_What the task requires_
Output every entry exactly as it appears.

_Collected data entries_
----

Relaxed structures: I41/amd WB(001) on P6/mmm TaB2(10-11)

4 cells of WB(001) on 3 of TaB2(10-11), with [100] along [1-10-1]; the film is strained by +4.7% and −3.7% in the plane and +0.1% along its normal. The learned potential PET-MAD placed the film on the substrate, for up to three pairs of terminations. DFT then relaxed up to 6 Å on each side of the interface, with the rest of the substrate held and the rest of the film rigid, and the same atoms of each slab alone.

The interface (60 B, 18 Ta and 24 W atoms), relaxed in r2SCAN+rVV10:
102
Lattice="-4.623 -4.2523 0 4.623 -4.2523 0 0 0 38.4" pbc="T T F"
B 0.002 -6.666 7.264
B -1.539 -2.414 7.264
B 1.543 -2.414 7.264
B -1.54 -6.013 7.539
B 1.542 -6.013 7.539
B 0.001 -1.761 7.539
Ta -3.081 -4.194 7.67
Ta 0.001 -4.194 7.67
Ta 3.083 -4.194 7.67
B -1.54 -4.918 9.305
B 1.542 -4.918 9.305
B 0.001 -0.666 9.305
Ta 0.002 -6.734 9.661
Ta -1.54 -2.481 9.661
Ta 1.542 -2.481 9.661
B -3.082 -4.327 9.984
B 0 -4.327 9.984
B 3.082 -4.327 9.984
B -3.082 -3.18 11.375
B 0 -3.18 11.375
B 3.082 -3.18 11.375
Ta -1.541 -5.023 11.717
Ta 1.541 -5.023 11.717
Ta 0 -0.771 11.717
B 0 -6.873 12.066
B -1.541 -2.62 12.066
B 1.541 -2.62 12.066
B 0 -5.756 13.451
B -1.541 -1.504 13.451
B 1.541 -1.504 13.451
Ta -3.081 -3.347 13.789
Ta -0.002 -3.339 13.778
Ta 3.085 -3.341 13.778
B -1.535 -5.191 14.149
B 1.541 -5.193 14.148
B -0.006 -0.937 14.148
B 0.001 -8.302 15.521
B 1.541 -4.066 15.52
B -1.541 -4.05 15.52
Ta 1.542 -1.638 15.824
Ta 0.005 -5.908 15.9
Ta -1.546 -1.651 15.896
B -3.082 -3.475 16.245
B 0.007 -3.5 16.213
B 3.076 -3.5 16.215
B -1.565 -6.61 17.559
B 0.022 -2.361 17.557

----

_Task output_
Relaxed structures: I41/amd WB(001) on P6/mmm TaB2(10-11)

4 cells of WB(001) on 3 of TaB2(10-11), with [100] along [1-10-1]; the film is strained by +4.7% and −3.7% in the plane and +0.1% along its normal. The learned potential PET-MAD placed the film on the substrate, for up to three pairs of terminations. DFT then relaxed up to 6 Å on each side of the interface, with the rest of the substrate held and the rest of the film rigid, and the same atoms of each slab alone.

The interface (60 B, 18 Ta and 24 W atoms), relaxed in r2SCAN+rVV10:
102
Lattice="-4.623 -4.2523 0 4.623 -4.2523 0 0 0 38.4" pbc="T T F"
B 0.002 -6.666 7.264
B -1.539 -2.414 7.264
B 1.543 -2.414 7.264
B -1.54 -6.013 7.539
B 1.542 -6.013 7.539
B 0.001 -1.761 7.539
Ta -3.081 -4.194 7.67
Ta 0.001 -4.194 7.67
Ta 3.083 -4.194 7.67
B -1.54 -4.918 9.305
B 1.542 -4.918 9.305
B 0.001 -0.666 9.305
Ta 0.002 -6.734 9.661
Ta -1.54 -2.481 9.661
Ta 1.542 -2.481 9.661
B -3.082 -4.327 9.984
B 0 -4.327 9.984
B 3.082 -4.327 9.984
B -3.082 -3.18 11.375
B 0 -3.18 11.375
B 3.082 -3.18 11.375
Ta -1.541 -5.023 11.717
Ta 1.541 -5.023 11.717
Ta 0 -0.771 11.717
B 0 -6.873 12.066
B -1.541 -2.62 12.066
B 1.541 -2.62 12.066
B 0 -5.756 13.451
B -1.541 -1.504 13.451
B 1.541 -1.504 13.451
Ta -3.081 -3.347 13.789
Ta -0.002 -3.339 13.778
Ta 3.085 -3.341 13.778
B -1.535 -5.191 14.149
B 1.541 -5.193 14.148
B -0.006 -0.937 14.148
B 0.001 -8.302 15.521
B 1.541 -4.066 15.52
B -1.541 -4.05 15.52
Ta 1.542 -1.638 15.824
Ta 0.005 -5.908 15.9
Ta -1.546 -1.651 15.896
B -3.082 -3.475 16.245
B 0.007 -3.5 16.213
B 3.076 -3.5 16.215
B -1.565 -6.61 17.559
B 0.022 -2.361 17.557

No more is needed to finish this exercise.